DESCRIPTION OF THE TASK
In the records below, find the line containing "When litharge (PbO)"; give it again exactly, along with every line that follows, and nothing else.

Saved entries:
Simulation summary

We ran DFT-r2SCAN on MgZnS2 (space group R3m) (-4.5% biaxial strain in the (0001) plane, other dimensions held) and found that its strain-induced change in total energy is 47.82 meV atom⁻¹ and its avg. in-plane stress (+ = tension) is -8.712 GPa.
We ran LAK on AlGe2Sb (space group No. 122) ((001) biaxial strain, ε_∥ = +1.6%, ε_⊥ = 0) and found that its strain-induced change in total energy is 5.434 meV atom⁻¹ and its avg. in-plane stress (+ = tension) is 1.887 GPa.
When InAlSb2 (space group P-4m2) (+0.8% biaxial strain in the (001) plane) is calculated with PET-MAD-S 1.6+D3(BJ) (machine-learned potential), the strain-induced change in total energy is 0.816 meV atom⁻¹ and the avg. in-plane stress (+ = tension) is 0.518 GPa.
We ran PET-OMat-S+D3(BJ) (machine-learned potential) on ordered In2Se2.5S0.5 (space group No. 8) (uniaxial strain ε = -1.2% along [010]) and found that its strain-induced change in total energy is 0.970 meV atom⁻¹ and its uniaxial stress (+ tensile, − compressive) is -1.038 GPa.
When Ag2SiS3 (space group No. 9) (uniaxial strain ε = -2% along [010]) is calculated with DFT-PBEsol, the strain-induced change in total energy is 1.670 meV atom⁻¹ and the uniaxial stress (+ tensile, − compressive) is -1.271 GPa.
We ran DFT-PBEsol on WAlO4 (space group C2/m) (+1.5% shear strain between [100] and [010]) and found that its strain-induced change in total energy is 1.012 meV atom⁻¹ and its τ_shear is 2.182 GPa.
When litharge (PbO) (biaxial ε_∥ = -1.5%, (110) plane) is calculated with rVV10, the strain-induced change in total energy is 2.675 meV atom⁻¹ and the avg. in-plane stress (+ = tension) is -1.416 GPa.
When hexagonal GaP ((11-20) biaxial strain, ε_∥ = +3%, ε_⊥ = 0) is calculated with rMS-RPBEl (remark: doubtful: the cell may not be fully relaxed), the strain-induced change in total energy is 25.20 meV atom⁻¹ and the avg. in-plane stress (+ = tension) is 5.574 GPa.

RESPONSE TO THE TASK
When litharge (PbO) (biaxial ε_∥ = -1.5%, (110) plane) is calculated with rVV10, the strain-induced change in total energy is 2.675 meV atom⁻¹ and the avg. in-plane stress (+ = tension) is -1.416 GPa.
When hexagonal GaP ((11-20) biaxial strain, ε_∥ = +3%, ε_⊥ = 0) is calculated with rMS-RPBEl (remark: doubtful: the cell may not be fully relaxed), the strain-induced change in total energy is 25.20 meV atom⁻¹ and the avg. in-plane stress (+ = tension) is 5.574 GPa.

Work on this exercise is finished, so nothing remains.